**WORK REQUEST**. If a line of the material holds the string "first", it counts; report the number of such lines alone.

======== DATA FOR ANALYSIS ========

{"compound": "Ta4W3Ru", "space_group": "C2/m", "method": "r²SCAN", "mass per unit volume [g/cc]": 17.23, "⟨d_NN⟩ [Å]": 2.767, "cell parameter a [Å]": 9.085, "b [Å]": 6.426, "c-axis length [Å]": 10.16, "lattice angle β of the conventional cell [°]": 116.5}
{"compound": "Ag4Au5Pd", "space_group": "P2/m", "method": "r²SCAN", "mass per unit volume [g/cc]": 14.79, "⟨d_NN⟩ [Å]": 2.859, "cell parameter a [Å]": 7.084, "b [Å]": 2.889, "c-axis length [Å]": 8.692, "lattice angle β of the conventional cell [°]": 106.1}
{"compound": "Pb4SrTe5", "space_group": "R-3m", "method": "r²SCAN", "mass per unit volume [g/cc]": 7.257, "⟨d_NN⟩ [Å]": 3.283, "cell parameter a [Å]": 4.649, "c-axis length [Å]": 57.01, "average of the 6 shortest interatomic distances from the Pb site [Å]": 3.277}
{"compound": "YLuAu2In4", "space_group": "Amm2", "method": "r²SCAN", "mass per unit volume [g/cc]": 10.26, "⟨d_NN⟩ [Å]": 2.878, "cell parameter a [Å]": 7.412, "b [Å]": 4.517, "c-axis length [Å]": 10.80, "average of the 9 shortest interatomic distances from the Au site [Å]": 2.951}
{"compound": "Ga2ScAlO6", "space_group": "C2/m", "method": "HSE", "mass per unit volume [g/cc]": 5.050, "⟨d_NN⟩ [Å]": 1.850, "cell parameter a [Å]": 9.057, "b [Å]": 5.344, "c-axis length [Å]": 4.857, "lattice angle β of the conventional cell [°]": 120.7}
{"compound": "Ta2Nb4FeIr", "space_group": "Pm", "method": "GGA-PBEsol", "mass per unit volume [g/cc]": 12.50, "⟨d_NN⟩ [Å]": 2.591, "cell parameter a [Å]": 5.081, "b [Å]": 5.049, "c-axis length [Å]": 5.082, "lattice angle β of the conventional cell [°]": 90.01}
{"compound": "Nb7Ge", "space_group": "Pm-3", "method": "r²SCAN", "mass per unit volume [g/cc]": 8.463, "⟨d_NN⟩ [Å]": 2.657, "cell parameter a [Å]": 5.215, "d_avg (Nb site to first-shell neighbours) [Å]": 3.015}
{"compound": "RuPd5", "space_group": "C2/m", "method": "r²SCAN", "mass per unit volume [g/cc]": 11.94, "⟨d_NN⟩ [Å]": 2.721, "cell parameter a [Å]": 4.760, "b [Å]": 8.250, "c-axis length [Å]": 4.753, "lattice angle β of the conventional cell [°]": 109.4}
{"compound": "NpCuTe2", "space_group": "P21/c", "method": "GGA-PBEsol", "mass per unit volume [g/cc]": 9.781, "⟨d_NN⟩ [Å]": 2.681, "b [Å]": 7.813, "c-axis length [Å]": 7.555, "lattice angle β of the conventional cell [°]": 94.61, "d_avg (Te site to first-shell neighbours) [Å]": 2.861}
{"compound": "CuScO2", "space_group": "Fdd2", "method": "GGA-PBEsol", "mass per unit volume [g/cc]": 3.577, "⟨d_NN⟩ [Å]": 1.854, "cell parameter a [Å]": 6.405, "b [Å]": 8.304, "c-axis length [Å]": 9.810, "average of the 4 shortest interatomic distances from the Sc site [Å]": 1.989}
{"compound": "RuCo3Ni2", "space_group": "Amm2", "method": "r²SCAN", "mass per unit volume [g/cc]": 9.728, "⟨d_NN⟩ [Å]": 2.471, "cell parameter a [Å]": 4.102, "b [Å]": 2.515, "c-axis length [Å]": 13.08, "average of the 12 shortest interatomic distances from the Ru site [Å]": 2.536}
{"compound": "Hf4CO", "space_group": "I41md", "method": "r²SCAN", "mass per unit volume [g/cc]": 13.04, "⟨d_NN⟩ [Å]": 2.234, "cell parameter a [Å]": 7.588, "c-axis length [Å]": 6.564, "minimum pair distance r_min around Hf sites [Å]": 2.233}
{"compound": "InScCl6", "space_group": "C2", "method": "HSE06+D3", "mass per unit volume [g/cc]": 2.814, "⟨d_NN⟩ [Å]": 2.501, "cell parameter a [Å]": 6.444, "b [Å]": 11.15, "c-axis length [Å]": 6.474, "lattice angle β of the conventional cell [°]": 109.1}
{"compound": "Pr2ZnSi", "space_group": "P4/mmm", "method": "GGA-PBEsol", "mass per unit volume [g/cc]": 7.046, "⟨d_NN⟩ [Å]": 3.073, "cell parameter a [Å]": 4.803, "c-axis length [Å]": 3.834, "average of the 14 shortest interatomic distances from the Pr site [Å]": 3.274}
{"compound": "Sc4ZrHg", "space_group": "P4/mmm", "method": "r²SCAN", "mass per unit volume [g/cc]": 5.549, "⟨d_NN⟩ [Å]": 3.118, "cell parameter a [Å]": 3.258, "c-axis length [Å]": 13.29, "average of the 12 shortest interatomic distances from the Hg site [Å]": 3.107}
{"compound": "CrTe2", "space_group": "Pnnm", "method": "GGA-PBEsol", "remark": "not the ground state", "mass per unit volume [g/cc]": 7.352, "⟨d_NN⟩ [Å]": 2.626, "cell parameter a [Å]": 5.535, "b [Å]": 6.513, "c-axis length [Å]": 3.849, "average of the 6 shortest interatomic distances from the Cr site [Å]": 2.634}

========

**RESPONSE**. 2